Exercise> Copy the material below exactly, but only from the line with "- trigonal Sr3Al3Si2SbO14" onward, the final line included.

Data>
According to ML-r²SCAN, Ag$_3$Cu$_2$Sn (Fddd) has an imaginary part of the dielectric function at 633 nm of 13.9.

Neural-network predictions (not first-principles results):

- Y3BiS6 (C2/c), (001) surface: ML-r2SCAN valence band maximum below the vacuum level 5.8 eV
- triclinic Fe3CoBi12O24 (P-1), (101) surface plane: ML-r2SCAN valence band maximum below the vacuum level 4.8 eV
- cubic Na3V2InSe7 (P2_13), (210) surface plane: ML-r2SCAN+rVV10 valence band maximum below the vacuum level 4.9 eV
- monoclinic Ag2BeSnS4 (Pc), (010) surface plane: ML-r2SCAN+rVV10 valence band maximum below the vacuum level 6.2 eV
- In2NbO5 (Pc), (110) surface: ML-r2SCAN+rVV10 valence band maximum below the vacuum level 5.5 eV
- monoclinic Cs4GeO3(NH2)2 (P2_1/c), (011) surface plane: ML-r2SCAN valence band maximum below the vacuum level 3.0 eV
- hexagonal Ac2HfB12H24 (P6_3/m), (10-10) surface plane: ML-r2SCAN+rVV10 valence band maximum below the vacuum level 3.9 eV
- monoclinic Sr2InRuO6 (P2_1/c), (100) surface plane: ML-r2SCAN valence band maximum below the vacuum level 5.4 eV
- orthorhombic Sr2LaMoO5N (Cmc2_1), (310) surface plane: ML-r2SCAN valence band maximum below the vacuum level 4.6 eV
- monoclinic Ra3Ga2Ge4O14 (C2), (100) surface plane: ML-r2SCAN valence band maximum below the vacuum level 5.2 eV
- orthorhombic Li2PdF5 (Cmcm), (112) surface plane: ML-r2SCAN valence band maximum below the vacuum level 7.4 eV
- Li2CdCl4 (Cmmm), (201) surface: ML-r2SCAN+rVV10 valence band maximum below the vacuum level 7.6 eV
- tetragonal Ca2CdO3 (I4/mmm), (112) surface plane: ML-r2SCAN valence band maximum below the vacuum level 4.2 eV
- trigonal Sr3Al3Si2SbO14 (P321), (11-21) surface plane: ML-r2SCAN valence band maximum below the vacuum level 5.8 eV
- monoclinic Cu2GeO5 (C2/c), (20-1) surface plane: ML-r2SCAN valence band maximum below the vacuum level 7.0 eV
- Bi2O3 (I41md), (100) surface: ML-r2SCAN valence band maximum below the vacuum level 5.1 eV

Solution to this exercise>
- trigonal Sr3Al3Si2SbO14 (P321), (11-21) surface plane: ML-r2SCAN valence band maximum below the vacuum level 5.8 eV
- monoclinic Cu2GeO5 (C2/c), (20-1) surface plane: ML-r2SCAN valence band maximum below the vacuum level 7.0 eV
- Bi2O3 (I41md), (100) surface: ML-r2SCAN valence band maximum below the vacuum level 5.1 eV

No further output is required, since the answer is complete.